TASK DETAILS =
Reproduce the closing run of lines below verbatim, from the line that contains "Ba3Au8Ge3 [Pnnm], Au" up to and including the final line.

________________________________________

Predictions of a model fitted to DFT (not first-principles results).

Cd15SrCu8O24 [C2]
functional: ML-r2SCAN+U
shear modulus: 44.1 GPa

GaSe(0001) (P63/mmc) grown on LaCuO3(11-20)
functional: ML-r2SCAN+rVV10
remark: this method failed a lab check
work of separation: 0.33 J/m²

As(0001)/ML GaTe
functional: ML-r2SCAN+rVV10 with HSE06 band edges
remark: this method failed a lab check
electron barrier: 0.68 eV

Fr2BaNb2O7 [C2/m, no. 12], Fr_Ba
functional: ML-HSE
remark: further charges may be stable
transition level above valence band (0/-1): 0.54 eV

ZnGa4As4S [Cm, no. 8]
functional: ML-r2SCAN+rVV10
mean linear thermal expansion at 300 K: 6.7 ppm/K

Ba3Au8Ge3 [Pnnm], Au and Ge on each other's sites, charge: 0
functional: ML-r²SCAN
energy to exchange two nearby atoms: 0.04 eV

CaY5Co4 [P4/mmm, no. 123]
functional: ML-r²SCAN
bulk modulus: 49.9 GPa

Rb4Ga2Sn12Hg2Ge7 [Cc, no. 9], temperature: 300
functional: ML-r²SCAN
mean lattice thermal conductivity with one isotope of each element at 300 K by the Boltzmann equation in r2SCAN: 0.53 W/(m K)

monolayer WSSe (S side down) on Cu(100)
functional: ML-r2SCAN+rVV10
unrelaxed work of separation: 0.96 J/m²

Bi2S3 [R-3c], Bi migration by the vacancy mechanism, charge: 3, path: the easiest
functional: ML-r2SCAN on a learned potential's paths
migration barrier: 1.09 eV

K2O3 [Fdd2, no. 43], neutral V_O, O-rich
functional: ML-r²SCAN
defect formation energy: 0.32 eV

YZrS [P4/nmm, no. 129]
functional: ML-HSE
predicted band gap: 0.00 eV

________________________________________

YOUR RESPONSE =
Ba3Au8Ge3 [Pnnm], Au and Ge on each other's sites, charge: 0
functional: ML-r²SCAN
energy to exchange two nearby atoms: 0.04 eV

CaY5Co4 [P4/mmm, no. 123]
functional: ML-r²SCAN
bulk modulus: 49.9 GPa

Rb4Ga2Sn12Hg2Ge7 [Cc, no. 9], temperature: 300
functional: ML-r²SCAN
mean lattice thermal conductivity with one isotope of each element at 300 K by the Boltzmann equation in r2SCAN: 0.53 W/(m K)

monolayer WSSe (S side down) on Cu(100)
functional: ML-r2SCAN+rVV10
unrelaxed work of separation: 0.96 J/m²

Bi2S3 [R-3c], Bi migration by the vacancy mechanism, charge: 3, path: the easiest
functional: ML-r2SCAN on a learned potential's paths
migration barrier: 1.09 eV

K2O3 [Fdd2, no. 43], neutral V_O, O-rich
functional: ML-r²SCAN
defect formation energy: 0.32 eV

YZrS [P4/nmm, no. 129]
functional: ML-HSE
predicted band gap: 0.00 eV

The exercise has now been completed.